» **What is expected**
Go through the entries below. Copy out every line that contains "states".

── Recorded information

Calculated properties

one-shot HSE06 on r²SCAN+rVV10 orbitals and geometries run on Pca2_1 ZrO2 (111) slab in vacuum (5 cation layers), polar axis c, with 4 H2O taken up on each face and 1 × (H⁺ taken off on the positive face and H⁺ added on the negative face) per 46 Å² cell (remark: not checked against measurements) finished: surface energy γ (mean of both faces, relative to the crystal and free H2O at 0 K) = -0.18 J/m2, energy measured from the monoclinic (P21/c) bulk and a reservoir of free H2O at 0 K = 10.8 meV per cation, relative energy of the parent bulk polymorph, referenced to bulk monoclinic P21/c = 62.4 meV per cation, E_ads(H2O) per cell vs. the bare slab (negative = favourable) = -8.146 eV
r²SCAN+rVV10//rev-vdW-DF2 run on dissociation of SiOC(CH3)(CHC(CH3)(O))* into acac* and Si* on Ir(111), acac: acetylacetonate (remark: not checked against measurements) finished: ΔE_rxn (species adsorbed separately) = 0.34 eV
r²SCAN-D4//ωB97X-D3(BJ) run on the gas-phase dissociation TaF4(NH2) → TaF3(NH2) + F (remark: not checked against measurements) finished: BDE(0 K) = 6.33 eV
r²SCAN+rVV10 run on C (carbon) (P63/mmc, #194), graphitic structure, in tension along [2-1-10], other stresses relaxed finished: volumetric strain at a tensile strain of 1% = 1.1 %, volumetric strain at a tensile strain of 2.5% = 2.4 %, volumetric strain at a tensile strain of 5% = 4.4 %, volumetric strain at a tensile strain of 7.5% = 6.2 %, volumetric strain at a tensile strain of 10% = 9.0 %, volumetric strain at a tensile strain of 12.5% = 11.6 %
rev-vdW-DF2 run on CNH2* → CNH* + H* on the Si-terminated C54-TiSi2(111) surface (remark: this method missed its lab check) finished: transition-state energy relative to the adsorbed reactant = 1.00 eV
rev-vdW-DF2//r²SCAN+rVV10 run on clean (110) surface of molybdenum, reaction Mo(C6H6)2 → C12H11Mo* + H* (by C-H scission), 1.12 nm² cell (remark: r2SCAN+rVV10 missed its lab check on barriers; crowded by its periodic images; the adsorbed molecule has a nearly broken bond) finished: surface reaction barrier starting from the adsorbed state = 1.07 eV
HSE06//r²SCAN+rVV10 run on 1L MoS2, oxygen-for-sulfur substitution, 8.6 atoms/nm², reaction S(surface) + 1/2 O2(g) → O(surface) + 1/2 S2(g), 1.40 nm² cell (remark: not checked against measurements) finished: ΔE_r averaged over coverage from 0 to this value = -0.07 eV
r2SCAN run on amorphous In-Zn oxide (In:Zn = 2:1), In atom (bonded to 6 O; 3.80 Å from the defect) at an O vacancy (charge +2; the missing O was bonded to 4 In; nearest metals In at 2.0 Å, In at 2.1 Å, In at 2.3 Å, In at 2.6 Å and In at 3.4 Å) (remark: such values missed their lab check, which had only other elements; a learned potential made the glass) finished: ¹¹⁵In NMR quadrupolar coupling parameter C_Q = -244 MHz, electric-field-gradient (EFG) asymmetry η = 0.58
r2SCAN run on amorphous mixed oxide of indium, gallium and zinc in the atomic proportions 2:1:1, O atom (bonded to 1 In and 2 Ga; 3.75 Å from the defect) at an O vacancy holding two H (charge +2; as one H on metal and a hydroxyl; the missing O was bonded to 3 In; nearest metals In at 1.9 Å, In at 2.1 Å, In at 2.3 Å, In at 3.1 Å and Ga at 3.3 Å) (remark: not checked against measurements; a learned potential made the glass; without the cell's charged background, about 0.2 eV higher per unit of positive charge; with the core hole its sign may differ) finished: O 1s BE shift (initial state only) vs. mean O BE of the defect-free film = 0.17 eV, initial-state O 1s core-level binding energy shift relative to the same atom in the defect-free structure = 0.12 eV
ωB97M-V//r²SCAN+rVV10 run on amorphous Si2N2O functionalized with NH2 at 1.7/nm², OH at 3.4/nm² and NH at 3.4/nm², BCl3 adsorbed, 1.18 nm² cell (remark: not checked against measurements; includes a surface proton's move; one patch of a glass that a learned potential made; the slab has a lower form) finished: adsorption energy for molecular (undissociated) adsorption, negative if favourable = -1.56 eV
rev-vdW-DF2 run on Si(100)-(2×1):H with one H bonded to each Si of every dimer, band of the C-H stretch of CH bonded to two C and Hf (5 modes per cell) at the reacting site after the step Si-H* + HfCp(NMe2)3 → Si-Hf(C5H5)(NMe2)2* + HNMe2, 1.2 nm² cell (remark: the product may have lower forms) finished: ⟨d⟩ of the stretching bonds = 1.089 Å
RPBE//r²SCAN+rVV10 run on GaN(10-10) from a bare start, with 4.1 N per nm² substituted, each by 3 Cl, reaction N(surface) + 3 HCl(g) → 3 Cl(surface) + NH3(g), 0.99 nm² cell (remark: not checked against measurements; a rebuilt layer, which a real surface needn't reach) finished: ΔE_r averaged over coverage from 0 to this value = -2.47 eV, average reaction energy from 3.0 per nm² to this coverage = -1.66 eV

crystal & space group & theory & result \\
\hline
tetragonal Zn$_{2}$GeSiN$_{4}$ & I$\bar{4}$2m, No. 121 & r²SCAN & conduction-band effective mass parallel to the ab plane 0.24 m0; m$_{e}$* along c 0.35 m0 \\
tetragonal PtGe$_{4}$ & P4/nbm, No. 125 & r²SCAN & K$_{0}$ 87 GPa \\
C34H30N2NiO12 & P-1 & r²SCAN+rVV10 & V/N 9.6 A^3/atom \\
BaSrCaBr6 & P-31c & r²SCAN+rVV10 & average volume of barium atoms by Bader partitioning 29.1 Å3; average volume of strontium atoms by Bader partitioning 19.4 Å3; average volume of calcium atoms by Bader partitioning 13.7 Å3; average volume of bromine atoms by Bader partitioning 44.8 Å3 \\
rhombohedral CuNbO$_{3}$ & R$\bar{3}$, No. 148 & r²SCAN with spin–orbit coupling & valence-band spin splitting 0.00 meV; valence-band spin-splitting strength α$_{v}$ 0.00 eV Å; conduction-band spin splitting Δ$_{c}$ 0.00 meV; conduction-band spin-splitting coefficient α 0.00 eV Å \\
monoclinic Ca$_{2}$Cu$_{2}$Ag & C2/c, No. 15 & r²SCAN & density of electronic states at ε$_{F}$ 0.39 per eV per atom \\
rhombohedral Mn$_{3}$Ge$_{2}$ & R$\bar{3}$m, No. 166 & r²SCAN & NN Mn–Ge separation 2.53 Å \\
CeNiC2 & Amm2 & r²SCAN & orbital-resolved DOS at E$_{F}$ for Ce 5d (eV⁻¹ per Ce atom) 0.62; orbital-resolved DOS at E$_{F}$ for Ce 4f (eV⁻¹ per Ce atom) 0.50; orbital-resolved DOS at E$_{F}$ for Ni 3d (eV⁻¹ per Ni atom) 0.35; orbital-resolved DOS at E$_{F}$ for C 2p (eV⁻¹ per C atom) 0.12 \\
orthorhombic KGaH$_{4}$ & Pnma, No. 62 & r²SCAN & K$_{0}$ 13 GPa \\
tetragonal Ra$_{2}$BrCl$_{3}$ & P$\bar{4}$m2, No. 115 & r²SCAN+rVV10 & mean Bader effective charge Q$_{B}$ of Ra 1.65 e; mean Bader effective charge Q$_{B}$ of Br -0.79 e; mean Bader effective charge Q$_{B}$ of Cl -0.84 e \\
rhombohedral Sr$_{2}$Zn$_{15}$Ga$_{2}$ & R$\bar{3}$m, No. 166 & r²SCAN & intensity reflection coefficient at 450 nm 74 %; intensity reflection coefficient at 550 nm 72 %; intensity reflection coefficient at 633 nm 71 %; intensity reflection coefficient at 650 nm 70 % \\
orthorhombic ScNiRhPt & Pmmm, No. 47 & r²SCAN & V$_{zz}$(Sc) -0.80 ×10²¹ V/m²; electric field gradient asymmetry η at the scandium nucleus 0.62; Sc NQCC (absolute value) 4.25 MHz; highest nuclear quadrupole resonance frequency of scandium 0.874 MHz; V$_{zz}$(Ni) -1.32 ×10²¹ V/m²; electric field gradient asymmetry η at the nickel nucleus 0.86 \\
trigonal Ni$_{2}$RhZn$_{6}$ & P$\bar{3}$m1, No. 164 & r²SCAN & V$_{zz}$(Ni) 0.30 ×10²¹ V/m²; electric field gradient asymmetry η at the nickel nucleus 0.00; Ni NQCC (absolute value) 1.17 MHz; highest nuclear quadrupole resonance frequency of nickel 0.584 MHz; V$_{zz}$(Rh) -2.35 ×10²¹ V/m²; electric field gradient asymmetry η at the rhodium nucleus 0.00 \\
rhombohedral Ce$_6$S$_{12}$U & R$\bar{3}$ & r²SCAN+rVV10 & magnetic moment per atom 0.32 μ_B/atom \\
orthorhombic CaLaFe$_{2}$O$_{6}$ & Pmn2$_{1}$, No. 31 & r²SCAN+U & elastic stiffness constant C$_{11}$ 275 GPa; elastic stiffness constant C$_{12}$ 120 GPa; elastic stiffness constant C$_{13}$ 136 GPa; elastic stiffness constant C$_{22}$ 259 GPa; elastic stiffness constant C$_{23}$ 124 GPa; elastic stiffness constant C$_{33}$ 293 GPa \\
monoclinic C$_{19}$H$_{17}$N & P2$_{1}$, No. 4 & r²SCAN with spin–orbit coupling & valence-band spin splitting 0.00 meV; conduction-band spin splitting Δ$_{c}$ 0.00 meV \\
monoclinic Ni$_{6}$Rh$_{2}$Zn & C2/m, No. 12 & r²SCAN & density of electronic states at ε$_{F}$ 0.85 per eV per atom \\
C3HAg2N3O3 & C2/c & r²SCAN+rVV10 & ΔE$_{hull}$ 67 meV/atom; cohesive energy E$_{c}$ 5.09 eV/atom; density 4.36 g/cm3 \\
Y5CoTe4 & I4/m & r²SCAN+rVV10 & elastic stiffness constant C$_{16}$ 5.0 GPa \\
trigonal TiCu$_{2}$P$_{2}$ & P$\bar{3}$m1, No. 164 & r²SCAN & V$_{zz}$(Ti) -0.87 ×10²¹ V/m²; electric field gradient asymmetry η at the titanium nucleus 0.00; Ti NQCC (absolute value) 5.21 MHz; highest nuclear quadrupole resonance frequency of titanium 1.12 MHz; V$_{zz}$(Cu) 0.40 ×10²¹ V/m²; electric field gradient asymmetry η at the copper nucleus 0.00 \\
rhombohedral LaCdPO & R$\bar{3}$m, No. 166 & r²SCAN & NN La–O separation 2.34 Å; NN Cd–P separation 2.57 Å \\
monoclinic Tl$_{2}$SnF$_{4}$ & P2$_{1}$/m, No. 11 & r²SCAN & mean Bader effective charge Q$_{B}$ of Tl 0.85 e; mean Bader effective charge Q$_{B}$ of Sn 1.53 e; mean Bader effective charge Q$_{B}$ of F -0.80 e \\
tetragonal SrZrN$_{2}$ & P4/nmm, No. 129 & r²SCAN & average volume of strontium atoms by Bader partitioning 19.1 Å3; average volume of zirconium atoms by Bader partitioning 11.8 Å3; average volume of nitrogen atoms by Bader partitioning 18.6 Å3 \\
Ca2MnVO7 & Cm & r²SCAN+U & computed direct band gap 2.04 eV \\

────

» **Exercise result**
monoclinic Ca$_{2}$Cu$_{2}$Ag & C2/c, No. 15 & r²SCAN & density of electronic states at ε$_{F}$ 0.39 per eV per atom \\
monoclinic Ni$_{6}$Rh$_{2}$Zn & C2/m, No. 12 & r²SCAN & density of electronic states at ε$_{F}$ 0.85 per eV per atom \\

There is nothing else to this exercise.